| Exercise goal |
Between the line containing "Calculated properties" and the line containing "PbSnTe₂(110) surface in" lies a run of lines; give that run again exactly, with both of those lines, and nothing else from the entries below.

----- Stored data -----

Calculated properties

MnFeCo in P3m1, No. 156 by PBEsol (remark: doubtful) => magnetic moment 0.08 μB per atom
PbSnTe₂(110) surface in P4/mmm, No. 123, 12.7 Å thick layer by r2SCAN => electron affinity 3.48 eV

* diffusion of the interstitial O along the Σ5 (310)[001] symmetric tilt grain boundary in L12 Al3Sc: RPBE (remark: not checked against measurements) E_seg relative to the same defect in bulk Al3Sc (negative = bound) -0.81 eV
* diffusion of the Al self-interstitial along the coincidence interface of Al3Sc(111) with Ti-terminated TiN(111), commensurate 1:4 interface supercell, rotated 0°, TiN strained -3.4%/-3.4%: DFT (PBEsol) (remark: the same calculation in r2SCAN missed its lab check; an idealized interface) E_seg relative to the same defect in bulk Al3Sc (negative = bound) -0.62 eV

-----
----- Stored data -----

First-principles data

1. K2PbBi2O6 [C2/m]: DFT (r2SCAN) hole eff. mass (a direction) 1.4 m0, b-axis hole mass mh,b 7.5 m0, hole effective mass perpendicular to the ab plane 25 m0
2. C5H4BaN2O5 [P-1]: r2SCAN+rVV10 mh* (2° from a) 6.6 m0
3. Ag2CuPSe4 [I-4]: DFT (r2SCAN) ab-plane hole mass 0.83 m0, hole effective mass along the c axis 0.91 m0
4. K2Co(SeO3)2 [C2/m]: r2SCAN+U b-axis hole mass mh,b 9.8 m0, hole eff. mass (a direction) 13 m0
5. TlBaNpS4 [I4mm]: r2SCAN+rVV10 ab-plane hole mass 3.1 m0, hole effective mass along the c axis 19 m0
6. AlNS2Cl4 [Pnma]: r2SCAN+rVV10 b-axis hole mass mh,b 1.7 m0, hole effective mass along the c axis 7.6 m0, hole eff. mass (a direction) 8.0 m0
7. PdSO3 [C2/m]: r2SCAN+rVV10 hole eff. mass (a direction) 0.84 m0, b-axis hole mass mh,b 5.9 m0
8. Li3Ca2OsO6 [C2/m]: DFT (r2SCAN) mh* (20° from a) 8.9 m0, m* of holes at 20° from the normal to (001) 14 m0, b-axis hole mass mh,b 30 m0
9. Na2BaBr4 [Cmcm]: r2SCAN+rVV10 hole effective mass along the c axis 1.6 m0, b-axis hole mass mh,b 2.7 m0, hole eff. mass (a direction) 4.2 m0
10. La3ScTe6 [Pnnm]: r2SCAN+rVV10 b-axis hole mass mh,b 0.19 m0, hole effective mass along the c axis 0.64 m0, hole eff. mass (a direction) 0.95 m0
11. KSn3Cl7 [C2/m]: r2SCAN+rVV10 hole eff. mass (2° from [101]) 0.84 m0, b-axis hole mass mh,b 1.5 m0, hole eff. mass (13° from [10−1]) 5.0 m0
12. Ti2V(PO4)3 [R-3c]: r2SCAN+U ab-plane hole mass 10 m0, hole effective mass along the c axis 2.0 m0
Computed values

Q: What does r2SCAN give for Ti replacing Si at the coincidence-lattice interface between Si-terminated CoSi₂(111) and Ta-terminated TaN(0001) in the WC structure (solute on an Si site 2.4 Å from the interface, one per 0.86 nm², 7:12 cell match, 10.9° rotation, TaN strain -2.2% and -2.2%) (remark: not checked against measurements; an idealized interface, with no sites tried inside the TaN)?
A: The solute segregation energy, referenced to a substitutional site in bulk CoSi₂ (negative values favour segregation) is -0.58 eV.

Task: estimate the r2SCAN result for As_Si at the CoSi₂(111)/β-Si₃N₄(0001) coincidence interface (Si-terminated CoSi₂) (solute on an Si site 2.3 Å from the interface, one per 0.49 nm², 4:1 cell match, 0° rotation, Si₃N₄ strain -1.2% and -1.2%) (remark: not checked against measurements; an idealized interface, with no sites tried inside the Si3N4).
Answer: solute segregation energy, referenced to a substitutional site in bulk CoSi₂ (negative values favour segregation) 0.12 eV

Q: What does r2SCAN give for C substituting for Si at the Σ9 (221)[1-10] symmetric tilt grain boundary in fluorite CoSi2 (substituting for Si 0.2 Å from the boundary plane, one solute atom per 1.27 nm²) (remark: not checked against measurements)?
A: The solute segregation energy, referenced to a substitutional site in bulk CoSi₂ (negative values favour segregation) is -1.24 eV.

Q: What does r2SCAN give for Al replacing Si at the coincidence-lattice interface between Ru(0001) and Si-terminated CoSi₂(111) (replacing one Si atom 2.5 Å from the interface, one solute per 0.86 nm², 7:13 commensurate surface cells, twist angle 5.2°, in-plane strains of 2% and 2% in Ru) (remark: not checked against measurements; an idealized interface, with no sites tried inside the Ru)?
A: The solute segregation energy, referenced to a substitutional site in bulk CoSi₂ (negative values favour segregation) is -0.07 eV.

-----

| Exercise solution |
Calculated properties

MnFeCo in P3m1, No. 156 by PBEsol (remark: doubtful) => magnetic moment 0.08 μB per atom
PbSnTe₂(110) surface in P4/mmm, No. 123, 12.7 Å thick layer by r2SCAN => electron affinity 3.48 eV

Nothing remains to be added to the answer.